EXERCISE:
When the string "includes" occurs in a line of the records, show that line.

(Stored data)
{"compound": "a-InGaZnO₄ obtained at a quenching rate of 270 K ps⁻¹", "system": "O atom (bonded to 2 In and 1 Zn; 3.44 Å from the defect) at an O vacancy (charge +2; the missing O was bonded to 3 In; nearest metals In at 2.3 Å, In at 2.5 Å, In at 2.7 Å, In at 3.2 Å and Ga at 3.5 Å)", "method": "r2SCAN", "remark": "such values missed their lab check; a learned potential made the glass", "quadrupole coupling C_Q of ¹⁷O [MHz]": 4.81, "field-gradient asymmetry η": 0.16}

Calculated properties

monoclinic InNTi3 in C2/m, Pb_{In}, 1-in-6 replacement / LDA (remark: doubtful: it includes the strain energy of another functional's geometry) / ΔE_sub 0.24 eV
CdHg3Zn4Te8 in Pmm2, Al substituting for Hg (site 2 of 2), 1 in 6 / optB86b-vdW (remark: doubtful: it includes the strain energy of another functional's geometry) / ΔE_sub -0.11 eV
L12 NbRu3 in Pm-3m, Sc_{Ru}, 1-in-24 replacement / PBEsol (remark: doubtful) / ΔE_sub 0.29 eV
monoclinic AlBa2LiS4 in P21/m, Br_{S} (site 1 of 3), 1-in-16 replacement / r²SCAN / ΔE_sub 1.39 eV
Computed values

CaAu [Pnma] / r2SCAN / field gradient Vzz (Ca): -1.20 ×10²¹ V/m² / field gradient's asymmetry (Ca): 0.75 / quadrupole coupling size (Ca): 1.18 MHz / highest NQR line (Ca): 0.238 MHz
Calculated properties

ZrPd₂Cu (I4/mmm, tetragonal); PBEsol; E_f -0.63 eV per atom
Hf8MoW3Pb4 (I4/mmm); PET-OMat-S (machine-learned potential) (remark: doubtful: it relaxed to a cell whose proportions differ from the given one's by over 8%); E_f 0.00 eV per atom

ANSWER SECTION:
monoclinic InNTi3 in C2/m, Pb_{In}, 1-in-6 replacement / LDA (remark: doubtful: it includes the strain energy of another functional's geometry) / ΔE_sub 0.24 eV
CdHg3Zn4Te8 in Pmm2, Al substituting for Hg (site 2 of 2), 1 in 6 / optB86b-vdW (remark: doubtful: it includes the strain energy of another functional's geometry) / ΔE_sub -0.11 eV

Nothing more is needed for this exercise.